__Aim of the exercise__. In the entries that follow, the line with "r2SCAN+rVV10 predicts that" opens the range and the line with "trigonal CuIr2Mg6 (P-3m1, trigonal)" closes it; repeat that range exactly, both lines included.

__Collected data__.
● ● ●

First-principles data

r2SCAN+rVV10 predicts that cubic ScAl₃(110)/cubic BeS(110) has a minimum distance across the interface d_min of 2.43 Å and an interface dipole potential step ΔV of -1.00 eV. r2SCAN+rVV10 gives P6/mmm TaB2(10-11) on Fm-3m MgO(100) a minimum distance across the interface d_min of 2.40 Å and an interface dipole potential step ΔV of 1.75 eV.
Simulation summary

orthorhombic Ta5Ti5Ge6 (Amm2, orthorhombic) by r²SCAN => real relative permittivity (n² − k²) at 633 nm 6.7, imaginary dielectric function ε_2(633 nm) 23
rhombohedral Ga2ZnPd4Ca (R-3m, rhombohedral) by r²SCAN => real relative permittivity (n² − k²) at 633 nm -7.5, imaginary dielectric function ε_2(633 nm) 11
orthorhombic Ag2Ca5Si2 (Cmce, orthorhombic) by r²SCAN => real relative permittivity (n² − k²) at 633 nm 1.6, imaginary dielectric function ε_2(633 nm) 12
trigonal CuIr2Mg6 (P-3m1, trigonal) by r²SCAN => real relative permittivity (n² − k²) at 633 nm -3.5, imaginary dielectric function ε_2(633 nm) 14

● ● ●

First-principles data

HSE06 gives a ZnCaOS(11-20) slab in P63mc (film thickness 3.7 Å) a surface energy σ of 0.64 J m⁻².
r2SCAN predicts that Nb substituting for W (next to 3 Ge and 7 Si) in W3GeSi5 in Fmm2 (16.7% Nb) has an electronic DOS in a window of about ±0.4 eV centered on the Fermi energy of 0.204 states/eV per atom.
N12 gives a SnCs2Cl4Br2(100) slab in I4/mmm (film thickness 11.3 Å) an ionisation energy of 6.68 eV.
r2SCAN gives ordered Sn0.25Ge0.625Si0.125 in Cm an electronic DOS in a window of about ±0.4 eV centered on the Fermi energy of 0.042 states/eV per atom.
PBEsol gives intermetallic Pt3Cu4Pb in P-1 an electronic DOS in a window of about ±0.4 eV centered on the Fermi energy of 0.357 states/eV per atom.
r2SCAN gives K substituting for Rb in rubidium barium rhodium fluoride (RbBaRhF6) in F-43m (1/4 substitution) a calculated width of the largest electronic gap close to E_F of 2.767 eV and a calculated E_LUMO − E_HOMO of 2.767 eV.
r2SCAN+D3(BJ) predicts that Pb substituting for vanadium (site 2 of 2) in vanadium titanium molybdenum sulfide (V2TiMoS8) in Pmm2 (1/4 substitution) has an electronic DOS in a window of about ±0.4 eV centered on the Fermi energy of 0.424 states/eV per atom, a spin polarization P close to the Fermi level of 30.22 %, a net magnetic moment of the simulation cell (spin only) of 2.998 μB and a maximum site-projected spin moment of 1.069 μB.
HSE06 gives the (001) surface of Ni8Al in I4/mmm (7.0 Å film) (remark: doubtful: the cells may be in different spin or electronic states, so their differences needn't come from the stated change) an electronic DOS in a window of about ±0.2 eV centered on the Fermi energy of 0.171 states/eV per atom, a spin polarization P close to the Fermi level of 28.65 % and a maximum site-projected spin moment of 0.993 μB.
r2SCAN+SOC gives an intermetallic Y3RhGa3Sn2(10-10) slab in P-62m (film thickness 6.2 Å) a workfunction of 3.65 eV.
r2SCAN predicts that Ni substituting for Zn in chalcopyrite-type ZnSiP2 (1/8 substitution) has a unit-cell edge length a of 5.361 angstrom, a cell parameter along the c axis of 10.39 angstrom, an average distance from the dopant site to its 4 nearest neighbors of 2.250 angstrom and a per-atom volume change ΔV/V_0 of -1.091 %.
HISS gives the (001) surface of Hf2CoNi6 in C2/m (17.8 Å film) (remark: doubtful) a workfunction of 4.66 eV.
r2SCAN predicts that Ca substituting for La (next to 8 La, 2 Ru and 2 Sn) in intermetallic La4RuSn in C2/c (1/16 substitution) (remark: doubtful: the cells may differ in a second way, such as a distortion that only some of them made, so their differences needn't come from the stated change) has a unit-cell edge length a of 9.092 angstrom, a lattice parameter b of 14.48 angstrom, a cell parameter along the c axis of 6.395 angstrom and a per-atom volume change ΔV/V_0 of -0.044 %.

● ● ●

__Task response__.
r2SCAN+rVV10 predicts that cubic ScAl₃(110)/cubic BeS(110) has a minimum distance across the interface d_min of 2.43 Å and an interface dipole potential step ΔV of -1.00 eV. r2SCAN+rVV10 gives P6/mmm TaB2(10-11) on Fm-3m MgO(100) a minimum distance across the interface d_min of 2.40 Å and an interface dipole potential step ΔV of 1.75 eV.
Simulation summary

orthorhombic Ta5Ti5Ge6 (Amm2, orthorhombic) by r²SCAN => real relative permittivity (n² − k²) at 633 nm 6.7, imaginary dielectric function ε_2(633 nm) 23
rhombohedral Ga2ZnPd4Ca (R-3m, rhombohedral) by r²SCAN => real relative permittivity (n² − k²) at 633 nm -7.5, imaginary dielectric function ε_2(633 nm) 11
orthorhombic Ag2Ca5Si2 (Cmce, orthorhombic) by r²SCAN => real relative permittivity (n² − k²) at 633 nm 1.6, imaginary dielectric function ε_2(633 nm) 12
trigonal CuIr2Mg6 (P-3m1, trigonal) by r²SCAN => real relative permittivity (n² − k²) at 633 nm -3.5, imaginary dielectric function ε_2(633 nm) 14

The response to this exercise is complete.